REQUIRED ACTION →
Please work out how many lines in the data below hold the word "frequency", and state only the number.

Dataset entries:
--

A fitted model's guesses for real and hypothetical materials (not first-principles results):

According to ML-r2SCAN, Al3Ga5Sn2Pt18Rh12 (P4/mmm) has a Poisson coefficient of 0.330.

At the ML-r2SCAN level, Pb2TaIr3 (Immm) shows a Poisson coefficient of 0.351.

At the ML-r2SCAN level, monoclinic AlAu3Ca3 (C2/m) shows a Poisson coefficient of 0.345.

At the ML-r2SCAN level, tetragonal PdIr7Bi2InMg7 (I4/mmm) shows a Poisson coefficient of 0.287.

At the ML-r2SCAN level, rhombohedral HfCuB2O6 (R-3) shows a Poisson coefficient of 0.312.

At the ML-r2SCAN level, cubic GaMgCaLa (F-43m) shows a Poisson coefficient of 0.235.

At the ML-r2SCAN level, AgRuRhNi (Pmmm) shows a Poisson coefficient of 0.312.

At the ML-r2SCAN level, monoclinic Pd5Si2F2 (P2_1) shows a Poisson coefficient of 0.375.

--

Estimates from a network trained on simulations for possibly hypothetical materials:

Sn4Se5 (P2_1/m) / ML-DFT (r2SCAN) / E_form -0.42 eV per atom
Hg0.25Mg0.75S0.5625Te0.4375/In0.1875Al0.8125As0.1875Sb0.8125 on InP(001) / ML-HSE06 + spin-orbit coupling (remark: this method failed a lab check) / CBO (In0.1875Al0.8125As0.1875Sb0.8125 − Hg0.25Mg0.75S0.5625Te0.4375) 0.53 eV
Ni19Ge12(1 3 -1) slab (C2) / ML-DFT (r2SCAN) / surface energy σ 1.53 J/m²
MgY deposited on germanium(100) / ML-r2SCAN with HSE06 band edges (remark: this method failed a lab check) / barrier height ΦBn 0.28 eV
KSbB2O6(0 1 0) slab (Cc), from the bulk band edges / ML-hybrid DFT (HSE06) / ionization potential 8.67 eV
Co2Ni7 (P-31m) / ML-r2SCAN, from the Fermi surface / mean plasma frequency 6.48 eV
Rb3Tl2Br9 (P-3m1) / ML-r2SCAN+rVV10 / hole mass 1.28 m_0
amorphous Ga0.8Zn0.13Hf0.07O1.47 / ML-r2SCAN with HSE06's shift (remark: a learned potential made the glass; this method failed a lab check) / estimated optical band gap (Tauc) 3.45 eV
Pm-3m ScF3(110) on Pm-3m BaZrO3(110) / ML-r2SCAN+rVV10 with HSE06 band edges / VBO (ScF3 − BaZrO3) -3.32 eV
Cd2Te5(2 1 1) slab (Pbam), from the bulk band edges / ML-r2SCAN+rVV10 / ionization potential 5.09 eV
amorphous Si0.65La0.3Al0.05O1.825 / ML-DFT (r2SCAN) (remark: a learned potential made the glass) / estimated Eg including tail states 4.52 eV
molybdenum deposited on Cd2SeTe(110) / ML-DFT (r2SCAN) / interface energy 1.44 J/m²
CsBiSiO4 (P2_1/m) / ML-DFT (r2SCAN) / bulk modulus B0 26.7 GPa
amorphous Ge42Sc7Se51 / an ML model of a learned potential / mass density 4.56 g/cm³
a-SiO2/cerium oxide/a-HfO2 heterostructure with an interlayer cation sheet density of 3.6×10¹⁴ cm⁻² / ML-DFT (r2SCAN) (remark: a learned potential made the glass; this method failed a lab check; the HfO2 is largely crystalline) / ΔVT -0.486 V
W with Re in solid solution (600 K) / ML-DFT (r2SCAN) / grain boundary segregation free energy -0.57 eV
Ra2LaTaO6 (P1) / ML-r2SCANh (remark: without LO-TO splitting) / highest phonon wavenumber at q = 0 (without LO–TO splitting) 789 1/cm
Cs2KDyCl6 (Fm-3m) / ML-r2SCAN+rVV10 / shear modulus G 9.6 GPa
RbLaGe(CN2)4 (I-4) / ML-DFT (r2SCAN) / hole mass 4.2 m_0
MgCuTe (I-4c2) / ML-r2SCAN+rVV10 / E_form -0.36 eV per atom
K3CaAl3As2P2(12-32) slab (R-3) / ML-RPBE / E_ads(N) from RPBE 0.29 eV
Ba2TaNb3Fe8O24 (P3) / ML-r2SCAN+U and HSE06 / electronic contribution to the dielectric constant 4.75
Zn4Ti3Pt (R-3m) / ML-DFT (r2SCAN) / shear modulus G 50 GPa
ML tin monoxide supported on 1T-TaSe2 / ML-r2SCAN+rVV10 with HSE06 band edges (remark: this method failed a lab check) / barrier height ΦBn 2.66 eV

--

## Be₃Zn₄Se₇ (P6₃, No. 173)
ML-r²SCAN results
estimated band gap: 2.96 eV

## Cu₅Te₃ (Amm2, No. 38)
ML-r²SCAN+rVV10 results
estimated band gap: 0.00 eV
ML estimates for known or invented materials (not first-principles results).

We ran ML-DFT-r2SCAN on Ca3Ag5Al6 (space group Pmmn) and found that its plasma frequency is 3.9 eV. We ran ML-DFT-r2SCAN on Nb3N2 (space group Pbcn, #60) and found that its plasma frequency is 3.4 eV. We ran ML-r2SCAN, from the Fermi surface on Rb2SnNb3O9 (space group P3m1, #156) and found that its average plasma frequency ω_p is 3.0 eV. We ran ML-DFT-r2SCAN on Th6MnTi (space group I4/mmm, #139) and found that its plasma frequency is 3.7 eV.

--

ANSWER AREA →
2